▶ _Activity_
Search the material below for the word "r²SCAN" and copy every line in which it occurs.
--- Provided material Enclosed Below ---
Calculated properties

[PET-OMAD-S (machine-learned potential)] Ni3 Ru1 Si4 Ti4 (space group Pm), neutral vacancy on the Si sublattice (VSi) (site 4 of 4), 24-atom host supercell, chemical potentials taken from the elemental phases: formation energy = 3.8 eV
[r²SCAN] Ti2ZnAl3 (space group P63/mmc), neutral Ti vacancy, 36-atom cell, from the pure elements: formation energy = 2.6 eV
[r2SCAN-L] Ag1 Mg1 Pd1 Pt1 (space group Pmmm), neutral Ag-on-Pt antisite defect (AgPt), 32-atom host supercell, chemical potentials taken from the elemental phases (remark: doubtful: it includes the strain energy of another functional's geometry): formation energy = 0.5 eV
[GAM] Mo2SiGe3 (space group Cm), neutral Si vacancy, 36-atom cell, from the pure elements (remark: doubtful: it includes the strain energy of another functional's geometry): formation energy = 4.5 eV
[BEEF-vdW] TaPtTe5 (space group P21/m), neutral Te vacancy (2-fold site), 28-atom cell, from the pure elements (remark: doubtful: it includes the strain energy of another functional's geometry): formation energy = 1.5 eV
[PET-OMAD-S (machine-learned potential)] Al1 As4 Ga1 In2 (space group P4̄m2), neutral vacancy on the Ga sublattice (VGa), 32-atom host supercell, chemical potentials taken from the elemental phases: formation energy = 3.0 eV
[HSE06+D3(BJ)] Br2 Cd1 I2 Pb1 (space group C2/m), neutral Br-on-I antisite defect (BrI), 36-atom host supercell, chemical potentials taken from the elemental phases (remark: doubtful: it includes the strain energy of another functional's geometry): formation energy = -0.2 eV
[HSE] Mo4STe7 (space group P1), neutral Mo vacancy (site 2 of 4), 24-atom cell, from the pure elements (remark: doubtful: it includes the strain energy of another functional's geometry): formation energy = 3.6 eV
[HSE] TiNbSi4 (space group C2/m), neutral Si vacancy (next to 1 Nb, 4 Si and 3 Ti), 36-atom cell, from the pure elements (remark: doubtful: it includes the strain energy of another functional's geometry): formation energy = 0.5 eV
[GGA-PBEsol] Pb3 Se1 Sn1 Te3 (space group Pmm2), neutral Te-on-Sn antisite defect (TeSn), 32-atom host supercell, chemical potentials taken from the elemental phases (remark: doubtful): formation energy = 1.4 eV
[HSE] Ba2 N3 V1 (space group Cmcm), neutral vacancy on the Ba sublattice (v_Ba), 36-atom host supercell, chemical potentials taken from the elemental phases (remark: doubtful: it includes the strain energy of another functional's geometry): formation energy = 4.7 eV
[r2SCAN+D3(BJ)] Br2 Hf1 I2 (space group P2/c), neutral vacancy on the Hf sublattice (VHf), 30-atom host supercell, chemical potentials taken from the elemental phases: formation energy = 8.2 eV
[HSE] Se6 Ti2 Zr1, neutral vacancy on the Ti sublattice (VTi) in a sheet, 27-atom host supercell, chemical potentials taken from the elemental phases (remark: doubtful: it includes the strain energy of another functional's geometry): formation energy = 5.4 eV
[r²SCAN] Ba1 Cl1 N3 (space group P2₁/m), neutral interstitial Ar atom (Arᵢ), 30-atom host supercell, chemical potentials taken from the elemental phases: formation energy = 2.0 eV
[HSE] In2 N8 Sc3 Y3 (space group Pm), neutral Y interstitial (Yᵢ), 32-atom host supercell, chemical potentials taken from the elemental phases (remark: doubtful: it includes the strain energy of another functional's geometry): formation energy = 8.9 eV
[TM] Al5 Ti1 (space group Cmmm), neutral vacancy on the Ti sublattice (VTi), Al-rich limit, 36-atom supercell (remark: doubtful: it includes the strain energy of another functional's geometry): formation energy = 0.5 eV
--- End of Enclosed Provided material ---
▶ _Worked solution_
[r²SCAN] Ti2ZnAl3 (space group P63/mmc), neutral Ti vacancy, 36-atom cell, from the pure elements: formation energy = 2.6 eV
[r²SCAN] Ba1 Cl1 N3 (space group P2₁/m), neutral interstitial Ar atom (Arᵢ), 30-atom host supercell, chemical potentials taken from the elemental phases: formation energy = 2.0 eV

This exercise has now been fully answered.